Exercise:
Only the lines from the one containing "section 76 eV" through the end of the data belong in the answer; reproduce them exactly.

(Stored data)
Segment Open
Crystal	System	Method	Remark	Result
gaseous BH2Et	name: ethylborane	binary-encounter-Bethe (BEB) theory on Hartree-Fock orbitals with an ωB97M-V threshold	not checked against measurements	peak total electron-impact ionization cross section 8.23 Å²; electron energy at the peak of the ionization cross section 72 eV
gaseous Zn(OMe)	name: methoxozinc	binary-encounter-Bethe (BEB) theory on Hartree-Fock orbitals with an ωB97M-V threshold	not checked against measurements	peak total electron-impact ionization cross section 7.47 Å²; electron energy at the peak of the ionization cross section 83 eV
gaseous WF5(NEtMe)	name: (ethylmethylamido)pentafluorotungsten	binary-encounter-Bethe (BEB) theory on Hartree-Fock orbitals with an ωB97M-V threshold	not checked against measurements; Hartree-Fock's electronic state may differ from DFT's	peak total electron-impact ionization cross section 16.6 Å²; electron energy at the peak of the ionization cross section 102 eV
gaseous Fe(C4H6)(CO)3	name: (butadiene)tricarbonyliron	binary-encounter-Bethe (BEB) theory on Hartree-Fock orbitals with an ωB97M-V threshold	not checked against measurements; Hartree-Fock's electronic state may differ from DFT's	peak total electron-impact ionization cross section 19.1 Å²; electron energy at the peak of the ionization cross section 92 eV
gaseous GaH3(NCMe)	name: (acetonitrile)trihydridogallium	binary-encounter-Bethe (BEB) theory on Hartree-Fock orbitals with an ωB97M-V threshold	not checked against measurements	peak total electron-impact ionization cross section 10.3 Å²; electron energy at the peak of the ionization cross section 74 eV
gaseous FCO	name: fluoroformyl radical	binary-encounter-Bethe (BEB) theory on Hartree-Fock orbitals with an ωB97M-V threshold	-	peak total electron-impact ionization cross section 3.63 Å²
gaseous TeO2Cl2	name: dichlorodioxotellurium	binary-encounter-Bethe (BEB) theory on Hartree-Fock orbitals with an ωB97M-V threshold	not checked against measurements	peak total electron-impact ionization cross section 11.8 Å²; electron energy at the peak of the ionization cross section 82 eV
gaseous SeOBr	name: bromooxoselenium	binary-encounter-Bethe (BEB) theory on Hartree-Fock orbitals with an ωB97M-V threshold	not checked against measurements	peak total electron-impact ionization cross section 8.47 Å²; electron energy at the peak of the ionization cross section 70 eV
gaseous SnF2(NH2)	name: amidodifluorotin	binary-encounter-Bethe (BEB) theory on Hartree-Fock orbitals with an ωB97M-V threshold	not checked against measurements	peak total electron-impact ionization cross section 7.32 Å²; electron energy at the peak of the ionization cross section 92 eV
gaseous SiHBr3	name: tribromosilane	binary-encounter-Bethe (BEB) theory on Hartree-Fock orbitals with an ωB97M-V threshold	not checked against measurements	peak total electron-impact ionization cross section 14.4 Å²; electron energy at the peak of the ionization cross section 63 eV
gaseous OsMe4	name: tetramethylosmium	binary-encounter-Bethe (BEB) theory on Hartree-Fock orbitals with an ωB97M-V threshold	not checked against measurements; Hartree-Fock's electronic state may differ from DFT's	peak total electron-impact ionization cross section 19.5 Å²; electron energy at the peak of the ionization cross section 70 eV
gaseous MoPhF5	name: pentafluoro(phenyl)molybdenum	binary-encounter-Bethe (BEB) theory on Hartree-Fock orbitals with an ωB97M-V threshold	not checked against measurements; Hartree-Fock's electronic state may differ from DFT's	peak total electron-impact ionization cross section 18.7 Å²; electron energy at the peak of the ionization cross section 98 eV
gaseous SnH(NMe2)	name: (dimethylamido)hydridotin	binary-encounter-Bethe (BEB) theory on Hartree-Fock orbitals with an ωB97M-V threshold	not checked against measurements	peak total electron-impact ionization cross section 12.6 Å²; electron energy at the peak of the ionization cross section 65 eV
gaseous Si(OH)	name: hydroxosilicon	binary-encounter-Bethe (BEB) theory on Hartree-Fock orbitals with an ωB97M-V threshold	not checked against measurements	peak total electron-impact ionization cross section 5.62 Å²; electron energy at the peak of the ionization cross section 61 eV
gaseous W(CO)4(SMe2)	name: tetracarbonyl(dimethyl sulfide)tungsten	binary-encounter-Bethe (BEB) theory on Hartree-Fock orbitals with an ωB97M-V threshold	not checked against measurements; Hartree-Fock's electronic state may differ from DFT's	peak total electron-impact ionization cross section 25.0 Å²; electron energy at the peak of the ionization cross section 80 eV
gaseous OsOCl3	name: trichlorooxoosmium	binary-encounter-Bethe (BEB) theory on Hartree-Fock orbitals with an ωB97M-V threshold	not checked against measurements; Hartree-Fock's electronic state may differ from DFT's	peak total electron-impact ionization cross section 13.9 Å²; electron energy at the peak of the ionization cross section 80 eV
gaseous RuS2	name: ruthenium disulfide	binary-encounter-Bethe (BEB) theory on Hartree-Fock orbitals with an ωB97M-V threshold	not checked against measurements; its ionization threshold is unsure; Hartree-Fock's electronic state may differ from DFT's; a ground state's spin is unsure	peak total electron-impact ionization cross section 11.6 Å²; electron energy at the peak of the ionization cross section 66 eV
gaseous TiEtCl2	name: dichloro(ethyl)titanium	binary-encounter-Bethe (BEB) theory on Hartree-Fock orbitals with an ωB97M-V threshold	not checked against measurements; Hartree-Fock's electronic state may differ from DFT's	peak total electron-impact ionization cross section 14.8 Å²; electron energy at the peak of the ionization cross section 73 eV
gaseous SF4Br	name: bromotetrafluorosulfur	binary-encounter-Bethe (BEB) theory on Hartree-Fock orbitals with an ωB97M-V threshold	not checked against measurements; a species has a lower, rearranged form	peak total electron-impact ionization cross section 9.92 Å²; electron energy at the peak of the ionization cross section 96 eV
gaseous Si(tBu)F3	name: (tert-butyl)trifluorosilane	binary-encounter-Bethe (BEB) theory on Hartree-Fock orbitals with an ωB97M-V threshold	not checked against measurements	peak total electron-impact ionization cross section 14.6 Å²; electron energy at the peak of the ionization cross section 90 eV
gaseous ClO3F	name: fluorotrioxochlorine	binary-encounter-Bethe (BEB) theory on Hartree-Fock orbitals with an ωB97M-V threshold	not checked against measurements	peak total electron-impact ionization cross section 6.41 Å²; electron energy at the peak of the ionization cross section 114 eV
gaseous W(NO)	name: nitrosyltungsten	binary-encounter-Bethe (BEB) theory on Hartree-Fock orbitals with an ωB97M-V threshold	not checked against measurements; Hartree-Fock's electronic state may differ from DFT's; a ground state's spin is unsure; spin-contaminated	peak total electron-impact ionization cross section 8.70 Å²; electron energy at the peak of the ionization cross section 73 eV
gaseous RuI(CO)3	name: tricarbonyliodoruthenium	binary-encounter-Bethe (BEB) theory on Hartree-Fock orbitals with an ωB97M-V threshold	not checked against measurements; Hartree-Fock's electronic state may differ from DFT's	peak total electron-impact ionization cross section 17.5 Å²; electron energy at the peak of the ionization cross section 76 eV
gaseous Mg(vinyl)2	name: divinylmagnesium	binary-encounter-Bethe (BEB) theory on Hartree-Fock orbitals with an ωB97M-V threshold	not checked against measurements	peak total electron-impact ionization cross section 13.5 Å²; electron energy at the peak of the ionization cross section 64 eV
Segment Closed
Exercise output:
gaseous RuI(CO)3	name: tricarbonyliodoruthenium	binary-encounter-Bethe (BEB) theory on Hartree-Fock orbitals with an ωB97M-V threshold	not checked against measurements; Hartree-Fock's electronic state may differ from DFT's	peak total electron-impact ionization cross section 17.5 Å²; electron energy at the peak of the ionization cross section 76 eV
gaseous Mg(vinyl)2	name: divinylmagnesium	binary-encounter-Bethe (BEB) theory on Hartree-Fock orbitals with an ωB97M-V threshold	not checked against measurements	peak total electron-impact ionization cross section 13.5 Å²; electron energy at the peak of the ionization cross section 64 eV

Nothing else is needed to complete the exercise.